● Description of the task
An exact copy of all the records is the expected answer.

(Saved data entries)
────────

Simulation summary

Fe–I pair (neutral atoms, isolated), lowest-energy spin-unrestricted solution found | scalar-relativistic r2SCAN | net number of unpaired electrons at 0.7 Å: 1 | net number of unpaired electrons at 0.8 Å: 1 | net number of unpaired electrons at 0.9 Å: 1 | net number of unpaired electrons at 1 Å: 1 | net number of unpaired electrons at 1.1 Å: 1 | net number of unpaired electrons at 1.2 Å: 3
Mn–Lu pair (neutral atoms, isolated), lowest-energy spin-unrestricted solution found | scalar-relativistic CCSD(T) (remark: unlike r2SCAN's) | net number of unpaired electrons at 0.3 Å: 0.00 | net number of unpaired electrons at 0.35 Å: 0.00 | net number of unpaired electrons at 1.5 Å: 0.00
Y–Ag pair (neutral atoms, isolated), lowest-energy spin-unrestricted solution found | scalar-relativistic LDA (remark: unlike r2SCAN's) | net number of unpaired electrons at 0.5 Å: 2 | net number of unpaired electrons at 1.8 Å: 0.00
Ru–Pt pair (neutral atoms, isolated), lowest-energy spin-unrestricted solution found | scalar-relativistic r2SCAN | net number of unpaired electrons at 0.4 Å: 4 | net number of unpaired electrons at 0.5 Å: 2 | net number of unpaired electrons at 0.6 Å: 4 | net number of unpaired electrons at 0.8 Å: 2 | net number of unpaired electrons at 0.9 Å: 2 | net number of unpaired electrons at 1 Å: 2
Al–Ni pair (neutral atoms, isolated), lowest-energy spin-unrestricted solution found | scalar-relativistic r2SCAN | net number of unpaired electrons at 0.2 Å: 1 | net number of unpaired electrons at 0.25 Å: 1 | net number of unpaired electrons at 0.3 Å: 1 | net number of unpaired electrons at 0.35 Å: 1 | net number of unpaired electrons at 0.4 Å: 1 | net number of unpaired electrons at 0.45 Å: 1
Br–Ta pair (neutral atoms, isolated), lowest-energy spin-unrestricted solution found | scalar-relativistic ωB97M-V (remark: unlike r2SCAN's) | net number of unpaired electrons at 2 Å: 2 | net number of unpaired electrons at 2.2 Å: 2
I–Re pair (neutral atoms, isolated), lowest-energy spin-unrestricted solution found | scalar-relativistic CCSD(T) (remark: unlike r2SCAN's) | net number of unpaired electrons at 0.6 Å: 2
an isolated pair of neutral Li and Br atoms, lowest electronic state found, spin-unrestricted | scalar-relativistic r2SCAN | net number of unpaired electrons at 1.6 Å: 0.00 | net number of unpaired electrons at 1.8 Å: 0.00
Ga–Sb pair (neutral atoms, isolated), lowest-energy spin-unrestricted solution found | scalar-relativistic r2SCAN | net number of unpaired electrons at 0.8 Å: 0.00 | net number of unpaired electrons at 0.9 Å: 0.00 | net number of unpaired electrons at 1 Å: 0.00 | net number of unpaired electrons at 1.1 Å: 0.00 | net number of unpaired electrons at 1.2 Å: 0.00 | net number of unpaired electrons at 1.3 Å: 0.00
Mo–Xe pair (neutral atoms, isolated), lowest-energy spin-unrestricted solution found | scalar-relativistic CCSD(T) (remark: unlike r2SCAN's) | net number of unpaired electrons at 1.3 Å: 0.00 | net number of unpaired electrons at 1.4 Å: 0.00
an isolated pair of neutral Lu and Pt atoms, lowest electronic state found, spin-unrestricted | scalar-relativistic ωB97M-V (remark: unlike r2SCAN's) | net number of unpaired electrons at 0.6 Å: 3 | net number of unpaired electrons at 0.9 Å: 1
Sn–Hf pair (neutral atoms, isolated), lowest-energy spin-unrestricted solution found | scalar-relativistic r2SCAN | net number of unpaired electrons at 1.5 Å: 2 | net number of unpaired electrons at 2 Å: 0.00 | net number of unpaired electrons at 2.2 Å: 0.00 | net number of unpaired electrons at 2.4 Å: 0.00
an isolated pair of neutral Sr and Rh atoms, lowest electronic state found, spin-unrestricted | scalar-relativistic r2SCAN | net number of unpaired electrons at 1.4 Å: 1 | net number of unpaired electrons at 1.5 Å: 1 | net number of unpaired electrons at 1.6 Å: 1 | net number of unpaired electrons at 1.8 Å: 1 | net number of unpaired electrons at 2 Å: 1 | net number of unpaired electrons at 2.2 Å: 1
V–Pb pair (neutral atoms, isolated), lowest-energy spin-unrestricted solution found | scalar-relativistic ωB97M-V (remark: unlike r2SCAN's) | net number of unpaired electrons at 2.4 Å: 3
Si–Cu pair (neutral atoms, isolated), lowest-energy spin-unrestricted solution found | scalar-relativistic ωB97M-V (remark: unlike r2SCAN's) | net number of unpaired electrons at 1.4 Å: 1
Na–Ca pair (neutral atoms, isolated), lowest-energy spin-unrestricted solution found | scalar-relativistic r2SCAN | net number of unpaired electrons at 0.4 Å: 1 | net number of unpaired electrons at 0.5 Å: 3 | net number of unpaired electrons at 0.6 Å: 3 | net number of unpaired electrons at 0.7 Å: 3 | net number of unpaired electrons at 0.8 Å: 1 | net number of unpaired electrons at 0.9 Å: 1
Cu–Pb pair (neutral atoms, isolated), lowest-energy spin-unrestricted solution found | scalar-relativistic PBE0 (remark: unlike r2SCAN's) | net number of unpaired electrons at 1.6 Å: 3
Si–Mo pair (neutral atoms, isolated), lowest-energy spin-unrestricted solution found | scalar-relativistic ωB97M-V (remark: unlike r2SCAN's) | net number of unpaired electrons at 0.2 Å: 0.00 | net number of unpaired electrons at 0.25 Å: 0.00 | net number of unpaired electrons at 0.3 Å: 0.00 | net number of unpaired electrons at 0.35 Å: 0.00 | net number of unpaired electrons at 1.1 Å: 0.00 | net number of unpaired electrons at 1.3 Å: 2
V–Kr pair (neutral atoms, isolated), lowest-energy spin-unrestricted solution found | scalar-relativistic Hartree-Fock (remark: unlike r2SCAN's) | net number of unpaired electrons at 1.8 Å: 3 | net number of unpaired electrons at 2.8 Å: 3 | net number of unpaired electrons at 3 Å: 3
Ga–Bi pair (neutral atoms, isolated), lowest-energy spin-unrestricted solution found | scalar-relativistic PBE0 (remark: unlike r2SCAN's) | net number of unpaired electrons at 0.4 Å: 2 | net number of unpaired electrons at 0.45 Å: 2 | net number of unpaired electrons at 0.5 Å: 2
Mn–Fe pair (neutral atoms, isolated), lowest-energy spin-unrestricted solution found | scalar-relativistic r2SCAN | net number of unpaired electrons at 1.3 Å: 3 | net number of unpaired electrons at 1.4 Å: 3 | net number of unpaired electrons at 1.5 Å: 3 | net number of unpaired electrons at 2 Å: 9 | net number of unpaired electrons at 2.2 Å: 9
Ca–Cs pair (neutral atoms, isolated), lowest-energy spin-unrestricted solution found | scalar-relativistic PBE0 (remark: unlike r2SCAN's) | net number of unpaired electrons at 0.3 Å: 3
K–Mn pair (neutral atoms, isolated), lowest-energy spin-unrestricted solution found | scalar-relativistic MP2 (remark: unlike r2SCAN's) | net number of unpaired electrons at 2.8 Å: 6 | net number of unpaired electrons at 3 Å: 6
Co–Kr pair (neutral atoms, isolated), lowest-energy spin-unrestricted solution found | scalar-relativistic Hartree-Fock (remark: unlike r2SCAN's) | net number of unpaired electrons at 1.5 Å: 3 | net number of unpaired electrons at 1.6 Å: 3 | net number of unpaired electrons at 1.8 Å: 3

────────

● The answer
Simulation summary

Fe–I pair (neutral atoms, isolated), lowest-energy spin-unrestricted solution found | scalar-relativistic r2SCAN | net number of unpaired electrons at 0.7 Å: 1 | net number of unpaired electrons at 0.8 Å: 1 | net number of unpaired electrons at 0.9 Å: 1 | net number of unpaired electrons at 1 Å: 1 | net number of unpaired electrons at 1.1 Å: 1 | net number of unpaired electrons at 1.2 Å: 3
Mn–Lu pair (neutral atoms, isolated), lowest-energy spin-unrestricted solution found | scalar-relativistic CCSD(T) (remark: unlike r2SCAN's) | net number of unpaired electrons at 0.3 Å: 0.00 | net number of unpaired electrons at 0.35 Å: 0.00 | net number of unpaired electrons at 1.5 Å: 0.00
Y–Ag pair (neutral atoms, isolated), lowest-energy spin-unrestricted solution found | scalar-relativistic LDA (remark: unlike r2SCAN's) | net number of unpaired electrons at 0.5 Å: 2 | net number of unpaired electrons at 1.8 Å: 0.00
Ru–Pt pair (neutral atoms, isolated), lowest-energy spin-unrestricted solution found | scalar-relativistic r2SCAN | net number of unpaired electrons at 0.4 Å: 4 | net number of unpaired electrons at 0.5 Å: 2 | net number of unpaired electrons at 0.6 Å: 4 | net number of unpaired electrons at 0.8 Å: 2 | net number of unpaired electrons at 0.9 Å: 2 | net number of unpaired electrons at 1 Å: 2
Al–Ni pair (neutral atoms, isolated), lowest-energy spin-unrestricted solution found | scalar-relativistic r2SCAN | net number of unpaired electrons at 0.2 Å: 1 | net number of unpaired electrons at 0.25 Å: 1 | net number of unpaired electrons at 0.3 Å: 1 | net number of unpaired electrons at 0.35 Å: 1 | net number of unpaired electrons at 0.4 Å: 1 | net number of unpaired electrons at 0.45 Å: 1
Br–Ta pair (neutral atoms, isolated), lowest-energy spin-unrestricted solution found | scalar-relativistic ωB97M-V (remark: unlike r2SCAN's) | net number of unpaired electrons at 2 Å: 2 | net number of unpaired electrons at 2.2 Å: 2
I–Re pair (neutral atoms, isolated), lowest-energy spin-unrestricted solution found | scalar-relativistic CCSD(T) (remark: unlike r2SCAN's) | net number of unpaired electrons at 0.6 Å: 2
an isolated pair of neutral Li and Br atoms, lowest electronic state found, spin-unrestricted | scalar-relativistic r2SCAN | net number of unpaired electrons at 1.6 Å: 0.00 | net number of unpaired electrons at 1.8 Å: 0.00
Ga–Sb pair (neutral atoms, isolated), lowest-energy spin-unrestricted solution found | scalar-relativistic r2SCAN | net number of unpaired electrons at 0.8 Å: 0.00 | net number of unpaired electrons at 0.9 Å: 0.00 | net number of unpaired electrons at 1 Å: 0.00 | net number of unpaired electrons at 1.1 Å: 0.00 | net number of unpaired electrons at 1.2 Å: 0.00 | net number of unpaired electrons at 1.3 Å: 0.00
Mo–Xe pair (neutral atoms, isolated), lowest-energy spin-unrestricted solution found | scalar-relativistic CCSD(T) (remark: unlike r2SCAN's) | net number of unpaired electrons at 1.3 Å: 0.00 | net number of unpaired electrons at 1.4 Å: 0.00
an isolated pair of neutral Lu and Pt atoms, lowest electronic state found, spin-unrestricted | scalar-relativistic ωB97M-V (remark: unlike r2SCAN's) | net number of unpaired electrons at 0.6 Å: 3 | net number of unpaired electrons at 0.9 Å: 1
Sn–Hf pair (neutral atoms, isolated), lowest-energy spin-unrestricted solution found | scalar-relativistic r2SCAN | net number of unpaired electrons at 1.5 Å: 2 | net number of unpaired electrons at 2 Å: 0.00 | net number of unpaired electrons at 2.2 Å: 0.00 | net number of unpaired electrons at 2.4 Å: 0.00
an isolated pair of neutral Sr and Rh atoms, lowest electronic state found, spin-unrestricted | scalar-relativistic r2SCAN | net number of unpaired electrons at 1.4 Å: 1 | net number of unpaired electrons at 1.5 Å: 1 | net number of unpaired electrons at 1.6 Å: 1 | net number of unpaired electrons at 1.8 Å: 1 | net number of unpaired electrons at 2 Å: 1 | net number of unpaired electrons at 2.2 Å: 1
V–Pb pair (neutral atoms, isolated), lowest-energy spin-unrestricted solution found | scalar-relativistic ωB97M-V (remark: unlike r2SCAN's) | net number of unpaired electrons at 2.4 Å: 3
Si–Cu pair (neutral atoms, isolated), lowest-energy spin-unrestricted solution found | scalar-relativistic ωB97M-V (remark: unlike r2SCAN's) | net number of unpaired electrons at 1.4 Å: 1
Na–Ca pair (neutral atoms, isolated), lowest-energy spin-unrestricted solution found | scalar-relativistic r2SCAN | net number of unpaired electrons at 0.4 Å: 1 | net number of unpaired electrons at 0.5 Å: 3 | net number of unpaired electrons at 0.6 Å: 3 | net number of unpaired electrons at 0.7 Å: 3 | net number of unpaired electrons at 0.8 Å: 1 | net number of unpaired electrons at 0.9 Å: 1
Cu–Pb pair (neutral atoms, isolated), lowest-energy spin-unrestricted solution found | scalar-relativistic PBE0 (remark: unlike r2SCAN's) | net number of unpaired electrons at 1.6 Å: 3
Si–Mo pair (neutral atoms, isolated), lowest-energy spin-unrestricted solution found | scalar-relativistic ωB97M-V (remark: unlike r2SCAN's) | net number of unpaired electrons at 0.2 Å: 0.00 | net number of unpaired electrons at 0.25 Å: 0.00 | net number of unpaired electrons at 0.3 Å: 0.00 | net number of unpaired electrons at 0.35 Å: 0.00 | net number of unpaired electrons at 1.1 Å: 0.00 | net number of unpaired electrons at 1.3 Å: 2
V–Kr pair (neutral atoms, isolated), lowest-energy spin-unrestricted solution found | scalar-relativistic Hartree-Fock (remark: unlike r2SCAN's) | net number of unpaired electrons at 1.8 Å: 3 | net number of unpaired electrons at 2.8 Å: 3 | net number of unpaired electrons at 3 Å: 3
Ga–Bi pair (neutral atoms, isolated), lowest-energy spin-unrestricted solution found | scalar-relativistic PBE0 (remark: unlike r2SCAN's) | net number of unpaired electrons at 0.4 Å: 2 | net number of unpaired electrons at 0.45 Å: 2 | net number of unpaired electrons at 0.5 Å: 2
Mn–Fe pair (neutral atoms, isolated), lowest-energy spin-unrestricted solution found | scalar-relativistic r2SCAN | net number of unpaired electrons at 1.3 Å: 3 | net number of unpaired electrons at 1.4 Å: 3 | net number of unpaired electrons at 1.5 Å: 3 | net number of unpaired electrons at 2 Å: 9 | net number of unpaired electrons at 2.2 Å: 9
Ca–Cs pair (neutral atoms, isolated), lowest-energy spin-unrestricted solution found | scalar-relativistic PBE0 (remark: unlike r2SCAN's) | net number of unpaired electrons at 0.3 Å: 3
K–Mn pair (neutral atoms, isolated), lowest-energy spin-unrestricted solution found | scalar-relativistic MP2 (remark: unlike r2SCAN's) | net number of unpaired electrons at 2.8 Å: 6 | net number of unpaired electrons at 3 Å: 6
Co–Kr pair (neutral atoms, isolated), lowest-energy spin-unrestricted solution found | scalar-relativistic Hartree-Fock (remark: unlike r2SCAN's) | net number of unpaired electrons at 1.5 Å: 3 | net number of unpaired electrons at 1.6 Å: 3 | net number of unpaired electrons at 1.8 Å: 3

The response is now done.